YOUR INSTRUCTIONS ▸
Below are entries; print them exactly from the first line through the one containing "2.79 Å from".

RECORDS ▸
{"compound": "amorphous InGaZnO4 of low density (5.53 g/cm³)", "system": "O atom (bonded to 1 Ga and 2 Zn; to 1 Ga and 3 Zn without the defect; 3.40 Å from the defect) at interstitial H (charge +1; as a hydroxyl; nearest metals Zn at 2.4 Å, Zn at 2.4 Å, Zn at 2.4 Å, Ga at 2.4 Å and In at 2.7 Å)", "method": "HSE06 on r2SCAN geometries", "remark": "such values missed their lab check; a learned potential made the glass", "NQCC C_Q for ¹⁷O [MHz]": 3.97}
{"compound": "amorphous multicomponent oxide with In, Ga and Zn cations in a mole ratio of 2:1:1", "system": "O atom (bonded to 2 In, 1 Ga and 1 Zn; 2.79 Å from the defect) at an O vacancy holding one H (charge -1; as H on metal; the missing O was bonded to 1 In, 1 Ga and 1 Zn; nearest metals In at 2.2 Å, In at 2.6 Å, Ga at 3.3 Å, Zn at 3.6 Å and Ga at 3.8 Å)", "method": "LAK on r2SCAN geometries", "remark": "such values missed their lab check; a learned potential made the glass; it may ionize in a larger cell; metals trap two of the electrons, and in HSE06 such forms are almost never as stable as charge +1; includes a lasting rearrangement of the glass", "NQCC C_Q for ¹⁷O [MHz]": -0.98}
{"compound": "amorphous multicomponent oxide with In, Ga and Zn cations in a mole ratio of 4:1:1", "system": "O atom (bonded to 3 In and 1 Ga; 2.87 Å from the defect) at interstitial H (charge +1; as a hydroxyl; nearest metals Ga at 2.4 Å, In at 2.6 Å, In at 2.6 Å, In at 2.9 Å and Ga at 3.2 Å)", "method": "HSE06 on r2SCAN geometries", "remark": "such values missed their lab check; a learned potential made the glass", "NQCC C_Q for ¹⁷O [MHz]": -3.79}
{"compound": "In-Ga-O in the amorphous phase (In:Ga at. ratio 3:1)", "system": "O atom (bonded to 3 In and 1 Ga at 1.85 to 2.34 Å), pristine structure from quench run 3", "method": "HSE06 on r2SCAN geometries", "remark": "such values missed their lab check; a learned potential made the glass", "NQCC C_Q for ¹⁷O [MHz]": 2.83}
{"compound": "amorphous In-Ga-Zn oxide (In:Ga:Zn = 1:1:2)", "system": "O atom (bonded to 2 Ga and 2 Zn; 3.11 Å from the defect) at interstitial H (charge -1; as a hydroxyl; nearest metals Zn at 2.4 Å, Ga at 2.6 Å, Ga at 2.7 Å, Zn at 3.0 Å and Ga at 3.0 Å)", "method": "HSE06 on r2SCAN geometries", "remark": "such values missed their lab check; a learned potential made the glass; metals trap two of the electrons, and in HSE06 such forms are almost never as stable as charge +1", "NQCC C_Q for ¹⁷O [MHz]": 1.99}
{"compound": "In-Zn-O in the amorphous phase (In:Zn at. ratio 1:2)", "system": "O atom (bonded to 1 In and 3 Zn; 2.84 Å from the defect) at an O vacancy (charge 0; the missing O was bonded to 1 In and 3 Zn; nearest metals In at 1.9 Å, Zn at 2.0 Å, Zn at 2.5 Å, Zn at 2.6 Å and Zn at 3.3 Å)", "method": "LAK on r2SCAN geometries", "remark": "such values missed their lab check; a learned potential made the glass; the structure isn't a minimum in HSE06; includes a lasting rearrangement of the glass", "NQCC C_Q for ¹⁷O [MHz]": 1.19}
{"compound": "amorphous multicomponent oxide with In, Ga and Zn cations in a mole ratio of 4:2:3", "system": "O atom (bonded to 1 In and 2 Ga; 3.89 Å from the defect) at interstitial H (charge +1; as a hydroxyl; nearest metals Zn at 2.5 Å, Zn at 2.5 Å, In at 2.5 Å, Ga at 2.8 Å and Ga at 2.8 Å)", "method": "LAK on r2SCAN geometries", "remark": "such values missed their lab check; a learned potential made the glass", "NQCC C_Q for ¹⁷O [MHz]": 4.17}
{"compound": "In-Zn-O in the amorphous phase (In:Zn at. ratio 1:1)", "system": "O atom (bonded to 2 In and 2 Zn; 3.12 Å from the defect) at an O vacancy holding one H (charge +1; as H on metal; the missing O was bonded to 2 In and 1 Zn; nearest metals In at 2.0 Å, Zn at 2.1 Å, In at 2.2 Å, In at 3.1 Å and Zn at 3.7 Å)", "method": "LAK on r2SCAN geometries", "remark": "such values missed their lab check; a learned potential made the glass", "NQCC C_Q for ¹⁷O [MHz]": 1.15}
{"compound": "amorphous multicomponent oxide with In, Ga and Zn cations in a mole ratio of 10:1:1", "system": "O atom (bonded to 3 In and 1 Zn; 3.54 Å from the defect) at interstitial H (charge +1; as a hydroxyl; nearest metals In at 2.6 Å, In at 2.6 Å, Ga at 2.7 Å, In at 3.1 Å and Zn at 3.2 Å)", "method": "HSE06 on r2SCAN geometries", "remark": "such values missed their lab check; a learned potential made the glass", "NQCC C_Q for ¹⁷O [MHz]": -2.90}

PROBLEM SOLUTION ▸
{"compound": "amorphous InGaZnO4 of low density (5.53 g/cm³)", "system": "O atom (bonded to 1 Ga and 2 Zn; to 1 Ga and 3 Zn without the defect; 3.40 Å from the defect) at interstitial H (charge +1; as a hydroxyl; nearest metals Zn at 2.4 Å, Zn at 2.4 Å, Zn at 2.4 Å, Ga at 2.4 Å and In at 2.7 Å)", "method": "HSE06 on r2SCAN geometries", "remark": "such values missed their lab check; a learned potential made the glass", "NQCC C_Q for ¹⁷O [MHz]": 3.97}
{"compound": "amorphous multicomponent oxide with In, Ga and Zn cations in a mole ratio of 2:1:1", "system": "O atom (bonded to 2 In, 1 Ga and 1 Zn; 2.79 Å from the defect) at an O vacancy holding one H (charge -1; as H on metal; the missing O was bonded to 1 In, 1 Ga and 1 Zn; nearest metals In at 2.2 Å, In at 2.6 Å, Ga at 3.3 Å, Zn at 3.6 Å and Ga at 3.8 Å)", "method": "LAK on r2SCAN geometries", "remark": "such values missed their lab check; a learned potential made the glass; it may ionize in a larger cell; metals trap two of the electrons, and in HSE06 such forms are almost never as stable as charge +1; includes a lasting rearrangement of the glass", "NQCC C_Q for ¹⁷O [MHz]": -0.98}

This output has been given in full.